● **REQUIREMENT**: Should a line in the entries below contain "levels", return that line.

+++ DATA LISTING

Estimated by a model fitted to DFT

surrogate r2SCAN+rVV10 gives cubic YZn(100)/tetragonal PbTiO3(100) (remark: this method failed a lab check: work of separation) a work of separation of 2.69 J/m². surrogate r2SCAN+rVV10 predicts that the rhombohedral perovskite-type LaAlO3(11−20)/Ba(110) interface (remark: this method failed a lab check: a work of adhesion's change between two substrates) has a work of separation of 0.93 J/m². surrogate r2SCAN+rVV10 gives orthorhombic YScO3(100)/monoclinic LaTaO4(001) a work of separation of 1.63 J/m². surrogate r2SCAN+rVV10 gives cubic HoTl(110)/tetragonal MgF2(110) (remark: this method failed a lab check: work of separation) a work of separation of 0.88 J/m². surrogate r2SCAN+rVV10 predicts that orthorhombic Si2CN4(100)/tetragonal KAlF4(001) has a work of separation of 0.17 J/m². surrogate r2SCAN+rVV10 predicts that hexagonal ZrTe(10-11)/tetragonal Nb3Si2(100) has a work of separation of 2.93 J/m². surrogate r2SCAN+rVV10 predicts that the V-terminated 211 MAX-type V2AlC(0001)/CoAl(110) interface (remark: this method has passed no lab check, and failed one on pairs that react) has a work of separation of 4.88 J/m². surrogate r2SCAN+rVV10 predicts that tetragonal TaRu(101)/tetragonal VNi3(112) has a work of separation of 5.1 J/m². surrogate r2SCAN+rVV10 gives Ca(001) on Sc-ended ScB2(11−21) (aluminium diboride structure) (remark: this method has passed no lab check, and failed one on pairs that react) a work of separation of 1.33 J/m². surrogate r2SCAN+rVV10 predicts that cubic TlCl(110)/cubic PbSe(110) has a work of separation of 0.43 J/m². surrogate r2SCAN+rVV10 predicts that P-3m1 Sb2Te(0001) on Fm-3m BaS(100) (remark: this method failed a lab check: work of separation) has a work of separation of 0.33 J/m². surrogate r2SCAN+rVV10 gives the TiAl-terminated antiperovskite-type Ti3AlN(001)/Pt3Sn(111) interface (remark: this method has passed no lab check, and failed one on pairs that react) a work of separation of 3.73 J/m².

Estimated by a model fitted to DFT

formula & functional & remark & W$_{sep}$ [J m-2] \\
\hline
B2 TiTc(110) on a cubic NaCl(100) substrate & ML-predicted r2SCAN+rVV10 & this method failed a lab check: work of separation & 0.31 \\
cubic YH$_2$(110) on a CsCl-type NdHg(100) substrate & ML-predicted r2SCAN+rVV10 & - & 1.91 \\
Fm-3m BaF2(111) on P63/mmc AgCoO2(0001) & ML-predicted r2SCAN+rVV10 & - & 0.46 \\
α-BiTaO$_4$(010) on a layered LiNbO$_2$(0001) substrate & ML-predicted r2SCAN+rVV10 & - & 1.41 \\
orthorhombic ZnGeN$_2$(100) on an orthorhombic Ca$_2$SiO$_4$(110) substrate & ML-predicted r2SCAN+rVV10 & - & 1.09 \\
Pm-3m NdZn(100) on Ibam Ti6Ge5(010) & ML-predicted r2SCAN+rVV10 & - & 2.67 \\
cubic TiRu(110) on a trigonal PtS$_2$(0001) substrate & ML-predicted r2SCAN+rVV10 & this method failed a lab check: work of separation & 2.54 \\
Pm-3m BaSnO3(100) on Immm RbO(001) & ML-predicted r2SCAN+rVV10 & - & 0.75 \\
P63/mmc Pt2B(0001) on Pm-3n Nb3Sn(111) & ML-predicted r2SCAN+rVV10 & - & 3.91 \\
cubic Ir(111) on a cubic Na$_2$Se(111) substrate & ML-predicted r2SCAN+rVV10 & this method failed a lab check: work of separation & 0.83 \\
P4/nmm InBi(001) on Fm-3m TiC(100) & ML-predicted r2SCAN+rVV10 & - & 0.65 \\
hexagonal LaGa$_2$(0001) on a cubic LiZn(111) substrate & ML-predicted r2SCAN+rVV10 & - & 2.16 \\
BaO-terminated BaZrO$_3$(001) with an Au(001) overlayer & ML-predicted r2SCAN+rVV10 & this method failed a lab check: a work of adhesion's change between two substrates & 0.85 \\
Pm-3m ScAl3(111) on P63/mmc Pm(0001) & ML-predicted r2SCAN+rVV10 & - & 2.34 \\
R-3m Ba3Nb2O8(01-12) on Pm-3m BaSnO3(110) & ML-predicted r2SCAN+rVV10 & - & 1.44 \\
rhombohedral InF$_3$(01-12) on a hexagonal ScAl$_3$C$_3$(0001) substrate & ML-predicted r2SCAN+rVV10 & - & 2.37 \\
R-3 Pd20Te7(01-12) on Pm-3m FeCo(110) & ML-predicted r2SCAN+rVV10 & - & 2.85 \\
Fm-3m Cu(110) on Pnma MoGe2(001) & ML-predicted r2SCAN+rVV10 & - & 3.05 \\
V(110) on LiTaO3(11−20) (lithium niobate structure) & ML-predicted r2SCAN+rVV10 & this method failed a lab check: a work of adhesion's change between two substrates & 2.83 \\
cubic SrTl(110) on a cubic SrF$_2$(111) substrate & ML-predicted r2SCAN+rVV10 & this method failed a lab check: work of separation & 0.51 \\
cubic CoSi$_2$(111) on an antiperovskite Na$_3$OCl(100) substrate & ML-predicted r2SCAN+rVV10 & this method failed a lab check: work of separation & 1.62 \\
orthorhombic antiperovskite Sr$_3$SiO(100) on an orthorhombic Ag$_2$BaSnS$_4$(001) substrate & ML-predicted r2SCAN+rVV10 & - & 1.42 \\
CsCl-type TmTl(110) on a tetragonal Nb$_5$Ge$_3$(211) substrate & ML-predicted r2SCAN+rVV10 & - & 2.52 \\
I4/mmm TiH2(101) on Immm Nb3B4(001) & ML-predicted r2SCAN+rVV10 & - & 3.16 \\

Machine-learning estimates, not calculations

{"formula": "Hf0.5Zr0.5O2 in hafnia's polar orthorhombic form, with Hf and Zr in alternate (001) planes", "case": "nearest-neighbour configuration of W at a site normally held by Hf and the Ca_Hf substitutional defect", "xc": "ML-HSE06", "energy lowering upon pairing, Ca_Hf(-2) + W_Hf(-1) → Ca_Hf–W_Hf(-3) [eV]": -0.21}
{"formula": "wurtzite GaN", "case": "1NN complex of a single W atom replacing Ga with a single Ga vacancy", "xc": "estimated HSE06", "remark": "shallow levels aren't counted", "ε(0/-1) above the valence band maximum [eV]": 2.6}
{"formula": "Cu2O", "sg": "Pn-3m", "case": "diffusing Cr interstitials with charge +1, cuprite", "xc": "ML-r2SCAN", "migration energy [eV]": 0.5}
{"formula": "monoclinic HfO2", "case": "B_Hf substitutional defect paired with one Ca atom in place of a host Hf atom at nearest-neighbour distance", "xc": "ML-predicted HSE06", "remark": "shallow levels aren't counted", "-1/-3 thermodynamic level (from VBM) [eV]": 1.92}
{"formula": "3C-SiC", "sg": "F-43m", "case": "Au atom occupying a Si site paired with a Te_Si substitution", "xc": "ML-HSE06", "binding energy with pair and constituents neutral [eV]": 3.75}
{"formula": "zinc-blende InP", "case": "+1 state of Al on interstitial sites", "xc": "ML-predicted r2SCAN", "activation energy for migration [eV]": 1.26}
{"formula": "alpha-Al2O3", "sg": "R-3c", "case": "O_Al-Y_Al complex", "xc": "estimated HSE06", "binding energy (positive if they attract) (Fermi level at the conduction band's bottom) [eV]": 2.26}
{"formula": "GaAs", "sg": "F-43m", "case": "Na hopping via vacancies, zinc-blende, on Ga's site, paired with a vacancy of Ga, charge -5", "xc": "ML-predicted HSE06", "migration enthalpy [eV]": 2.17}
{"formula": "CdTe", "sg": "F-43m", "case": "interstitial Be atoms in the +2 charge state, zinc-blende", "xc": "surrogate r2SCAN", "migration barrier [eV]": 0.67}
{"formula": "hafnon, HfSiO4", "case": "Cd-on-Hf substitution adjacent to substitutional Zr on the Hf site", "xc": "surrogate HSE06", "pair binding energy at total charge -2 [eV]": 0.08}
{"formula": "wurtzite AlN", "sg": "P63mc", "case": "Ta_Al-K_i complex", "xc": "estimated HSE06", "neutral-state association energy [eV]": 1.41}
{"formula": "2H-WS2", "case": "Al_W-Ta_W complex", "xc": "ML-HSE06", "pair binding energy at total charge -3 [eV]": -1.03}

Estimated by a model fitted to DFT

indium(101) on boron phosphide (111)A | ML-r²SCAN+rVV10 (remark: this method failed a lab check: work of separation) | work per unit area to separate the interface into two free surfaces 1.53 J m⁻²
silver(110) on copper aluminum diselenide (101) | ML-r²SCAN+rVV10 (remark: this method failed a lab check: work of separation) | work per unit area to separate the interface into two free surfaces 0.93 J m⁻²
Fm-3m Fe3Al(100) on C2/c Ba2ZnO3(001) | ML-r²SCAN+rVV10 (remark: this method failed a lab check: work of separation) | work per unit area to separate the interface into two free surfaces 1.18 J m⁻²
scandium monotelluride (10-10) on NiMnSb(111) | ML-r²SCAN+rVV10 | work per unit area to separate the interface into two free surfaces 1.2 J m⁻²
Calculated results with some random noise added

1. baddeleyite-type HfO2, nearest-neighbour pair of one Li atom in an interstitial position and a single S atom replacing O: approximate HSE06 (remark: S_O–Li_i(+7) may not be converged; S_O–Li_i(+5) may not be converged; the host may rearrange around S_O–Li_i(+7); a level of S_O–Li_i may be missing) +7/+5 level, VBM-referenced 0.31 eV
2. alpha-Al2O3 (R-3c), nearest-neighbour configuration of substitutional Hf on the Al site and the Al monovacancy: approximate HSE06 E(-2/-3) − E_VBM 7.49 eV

++++++

● **RESPONSE BOX**:
{"formula": "wurtzite GaN", "case": "1NN complex of a single W atom replacing Ga with a single Ga vacancy", "xc": "estimated HSE06", "remark": "shallow levels aren't counted", "ε(0/-1) above the valence band maximum [eV]": 2.6}
{"formula": "monoclinic HfO2", "case": "B_Hf substitutional defect paired with one Ca atom in place of a host Hf atom at nearest-neighbour distance", "xc": "ML-predicted HSE06", "remark": "shallow levels aren't counted", "-1/-3 thermodynamic level (from VBM) [eV]": 1.92}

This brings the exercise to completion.